Action item:
Please write out exactly the lines of the data below from the line holding "SrLa₃MgAlO₈ (Amm2, #38), (001)" through the line holding "Ca₈Mg₈(AsO₄)₇(PO₄)F₈ (C2, #5), (110)", and leave out the rest.

(Given records)

CaGa2O4 (P21/c), (10-2) surface by r²SCAN → surface energy 1.24 J/m2
chalcopyrite CuAlTe₂, (112) face by r2SCAN+rVV10 (remark: may be polar) → surface energy 0.62 J/m2
Fe3Ni4 (I4/mmm), (103) surface by r²SCAN → surface energy 2.49 J/m2
Hf₂Zn (I4/mmm, #139), (101) face by r²SCAN → surface energy 2.09 J/m2
BaSn(AsO₄)₂ (C2/m, #12), (112̄) face by r²SCAN → surface energy 0.66 J/m2
Pd₇In₅ (C2/m, #12), (111̄) face by r²SCAN → surface energy 1.02 J/m2
SrLa₃MgAlO₈ (Amm2, #38), (001) face by r²SCAN → surface energy 1.08 J/m2
RbMo₃S₃ (P6₃/m, #176), (112̄0) face by PBEsol → surface energy 0.24 J/m2
Ir₂AlGe₂ (P3̄m1, #164), (112̄0) face by r²SCAN → surface energy 1.18 J/m2
Hf₃CP (Cmcm, #63), (011) face by r²SCAN → surface energy 2.14 J/m2
Ca₈Mg₈(AsO₄)₇(PO₄)F₈ (C2, #5), (110) face by r²SCAN → surface energy 1.05 J/m2
Ti₃MoIr₂ (Cmmm, #65), (100) face by r²SCAN → surface energy 2.63 J/m2
SrMg₂₄Zn₄Ni₃O₃₂ (I4/mmm, #139), (101) face by r2SCAN+U → surface energy 1.41 J/m2
Nb4V2Si5 (Ibam), (251) surface by r²SCAN → surface energy 2.38 J/m2
L21 TbPd₂Sn, (331) face by r²SCAN → surface energy 1.19 J/m2
Nb₃O (R3̄c, #167), (101̄4) face by r²SCAN → surface energy 2.09 J/m2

(End Given records)

Task response:
SrLa₃MgAlO₈ (Amm2, #38), (001) face by r²SCAN → surface energy 1.08 J/m2
RbMo₃S₃ (P6₃/m, #176), (112̄0) face by PBEsol → surface energy 0.24 J/m2
Ir₂AlGe₂ (P3̄m1, #164), (112̄0) face by r²SCAN → surface energy 1.18 J/m2
Hf₃CP (Cmcm, #63), (011) face by r²SCAN → surface energy 2.14 J/m2
Ca₈Mg₈(AsO₄)₇(PO₄)F₈ (C2, #5), (110) face by r²SCAN → surface energy 1.05 J/m2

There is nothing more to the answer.